• _Task item_: Below are the entries; count the lines in them that contain the word "worst" and give only the number.
BEGIN Given information
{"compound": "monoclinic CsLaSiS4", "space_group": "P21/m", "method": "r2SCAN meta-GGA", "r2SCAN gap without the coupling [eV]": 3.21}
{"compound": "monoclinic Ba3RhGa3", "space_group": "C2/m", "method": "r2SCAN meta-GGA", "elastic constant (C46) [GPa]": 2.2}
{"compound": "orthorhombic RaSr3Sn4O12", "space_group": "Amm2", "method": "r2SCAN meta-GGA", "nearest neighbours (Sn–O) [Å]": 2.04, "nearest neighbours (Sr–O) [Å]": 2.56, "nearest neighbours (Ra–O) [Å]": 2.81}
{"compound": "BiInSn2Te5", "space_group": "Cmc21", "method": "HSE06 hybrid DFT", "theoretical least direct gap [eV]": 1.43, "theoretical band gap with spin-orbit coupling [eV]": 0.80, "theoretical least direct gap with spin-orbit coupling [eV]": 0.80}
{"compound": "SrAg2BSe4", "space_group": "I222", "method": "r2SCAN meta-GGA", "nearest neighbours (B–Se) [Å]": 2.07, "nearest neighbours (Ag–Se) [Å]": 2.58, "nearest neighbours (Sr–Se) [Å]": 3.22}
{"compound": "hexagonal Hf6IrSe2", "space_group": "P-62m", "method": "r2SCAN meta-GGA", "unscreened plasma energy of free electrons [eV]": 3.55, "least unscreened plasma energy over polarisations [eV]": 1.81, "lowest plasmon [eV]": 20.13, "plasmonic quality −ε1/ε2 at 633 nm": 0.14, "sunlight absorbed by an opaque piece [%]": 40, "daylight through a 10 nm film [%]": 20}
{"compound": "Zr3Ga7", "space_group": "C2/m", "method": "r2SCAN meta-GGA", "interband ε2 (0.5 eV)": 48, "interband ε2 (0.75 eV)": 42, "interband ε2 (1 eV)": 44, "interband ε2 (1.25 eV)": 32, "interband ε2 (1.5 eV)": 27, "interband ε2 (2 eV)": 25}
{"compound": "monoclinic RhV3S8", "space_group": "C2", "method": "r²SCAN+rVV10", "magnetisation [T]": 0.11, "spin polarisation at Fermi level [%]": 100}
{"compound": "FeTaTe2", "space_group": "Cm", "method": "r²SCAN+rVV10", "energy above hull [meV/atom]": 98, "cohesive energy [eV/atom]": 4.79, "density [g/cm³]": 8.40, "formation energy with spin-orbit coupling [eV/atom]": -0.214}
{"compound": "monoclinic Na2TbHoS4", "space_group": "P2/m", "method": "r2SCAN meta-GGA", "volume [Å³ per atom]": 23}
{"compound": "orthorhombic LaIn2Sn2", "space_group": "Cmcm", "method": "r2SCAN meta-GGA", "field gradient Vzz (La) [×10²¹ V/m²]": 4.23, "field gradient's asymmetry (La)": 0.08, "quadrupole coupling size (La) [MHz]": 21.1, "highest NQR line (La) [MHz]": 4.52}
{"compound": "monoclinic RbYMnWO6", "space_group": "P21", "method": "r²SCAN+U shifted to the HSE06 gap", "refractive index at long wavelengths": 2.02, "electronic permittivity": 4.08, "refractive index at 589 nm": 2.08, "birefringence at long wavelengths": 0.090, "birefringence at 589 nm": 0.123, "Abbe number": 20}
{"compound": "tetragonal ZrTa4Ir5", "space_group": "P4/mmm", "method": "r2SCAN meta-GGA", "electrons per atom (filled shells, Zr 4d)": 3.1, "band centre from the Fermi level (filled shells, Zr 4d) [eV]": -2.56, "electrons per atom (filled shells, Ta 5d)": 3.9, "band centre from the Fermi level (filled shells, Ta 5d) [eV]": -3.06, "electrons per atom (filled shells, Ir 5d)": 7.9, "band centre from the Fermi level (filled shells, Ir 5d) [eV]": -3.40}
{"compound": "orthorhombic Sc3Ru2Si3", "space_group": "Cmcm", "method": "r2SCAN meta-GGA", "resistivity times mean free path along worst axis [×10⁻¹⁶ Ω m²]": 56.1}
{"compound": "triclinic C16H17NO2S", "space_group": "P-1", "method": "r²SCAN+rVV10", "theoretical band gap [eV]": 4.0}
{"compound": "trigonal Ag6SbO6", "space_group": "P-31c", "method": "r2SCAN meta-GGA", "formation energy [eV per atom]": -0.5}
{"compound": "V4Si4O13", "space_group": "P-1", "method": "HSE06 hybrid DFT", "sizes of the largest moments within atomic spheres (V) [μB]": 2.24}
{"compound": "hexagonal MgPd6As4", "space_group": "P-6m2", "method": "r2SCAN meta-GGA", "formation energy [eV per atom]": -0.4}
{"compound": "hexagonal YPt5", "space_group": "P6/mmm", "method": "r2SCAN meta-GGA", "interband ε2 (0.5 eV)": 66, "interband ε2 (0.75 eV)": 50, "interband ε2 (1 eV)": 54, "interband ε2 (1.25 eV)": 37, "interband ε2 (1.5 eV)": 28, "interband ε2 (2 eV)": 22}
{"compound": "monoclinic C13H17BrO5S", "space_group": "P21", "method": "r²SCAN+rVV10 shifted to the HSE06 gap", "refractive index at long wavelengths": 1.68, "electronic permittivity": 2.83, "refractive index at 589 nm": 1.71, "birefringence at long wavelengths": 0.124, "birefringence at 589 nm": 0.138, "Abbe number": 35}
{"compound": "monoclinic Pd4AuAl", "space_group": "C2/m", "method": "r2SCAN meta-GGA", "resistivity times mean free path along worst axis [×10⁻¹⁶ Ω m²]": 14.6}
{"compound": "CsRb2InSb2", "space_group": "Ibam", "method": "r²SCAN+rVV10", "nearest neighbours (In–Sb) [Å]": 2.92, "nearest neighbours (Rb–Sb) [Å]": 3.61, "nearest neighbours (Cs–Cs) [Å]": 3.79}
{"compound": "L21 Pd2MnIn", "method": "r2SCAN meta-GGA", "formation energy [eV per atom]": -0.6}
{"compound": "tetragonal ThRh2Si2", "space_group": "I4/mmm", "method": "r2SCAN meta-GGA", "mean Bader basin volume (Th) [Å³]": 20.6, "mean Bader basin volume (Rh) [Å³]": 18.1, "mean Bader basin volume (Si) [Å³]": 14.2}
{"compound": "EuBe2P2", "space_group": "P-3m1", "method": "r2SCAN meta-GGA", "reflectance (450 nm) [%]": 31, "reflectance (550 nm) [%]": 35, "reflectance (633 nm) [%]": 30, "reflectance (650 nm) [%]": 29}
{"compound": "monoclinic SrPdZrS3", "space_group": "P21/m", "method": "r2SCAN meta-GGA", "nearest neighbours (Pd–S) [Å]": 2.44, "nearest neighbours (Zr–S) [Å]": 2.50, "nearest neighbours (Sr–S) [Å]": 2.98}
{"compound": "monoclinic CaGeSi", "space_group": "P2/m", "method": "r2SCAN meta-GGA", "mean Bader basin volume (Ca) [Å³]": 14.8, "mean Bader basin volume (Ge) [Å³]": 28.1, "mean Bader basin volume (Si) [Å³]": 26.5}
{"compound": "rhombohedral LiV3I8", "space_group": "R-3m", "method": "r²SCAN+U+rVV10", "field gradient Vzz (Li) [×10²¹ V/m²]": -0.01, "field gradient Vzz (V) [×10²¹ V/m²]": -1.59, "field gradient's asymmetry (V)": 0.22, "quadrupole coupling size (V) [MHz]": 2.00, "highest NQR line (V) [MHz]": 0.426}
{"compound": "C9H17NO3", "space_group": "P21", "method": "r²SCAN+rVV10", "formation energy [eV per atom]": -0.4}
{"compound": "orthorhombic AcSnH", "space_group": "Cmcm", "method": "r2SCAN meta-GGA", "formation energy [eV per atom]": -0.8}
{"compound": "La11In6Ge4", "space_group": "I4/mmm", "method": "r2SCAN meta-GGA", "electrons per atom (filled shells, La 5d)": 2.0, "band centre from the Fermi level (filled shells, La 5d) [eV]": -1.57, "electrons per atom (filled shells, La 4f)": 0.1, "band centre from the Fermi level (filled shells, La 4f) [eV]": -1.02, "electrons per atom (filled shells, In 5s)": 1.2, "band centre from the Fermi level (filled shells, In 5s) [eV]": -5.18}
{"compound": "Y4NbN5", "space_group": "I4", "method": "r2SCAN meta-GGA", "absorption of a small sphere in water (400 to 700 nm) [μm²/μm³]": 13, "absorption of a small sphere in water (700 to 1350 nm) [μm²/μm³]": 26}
END Given information
• _Result of this exercise_: 2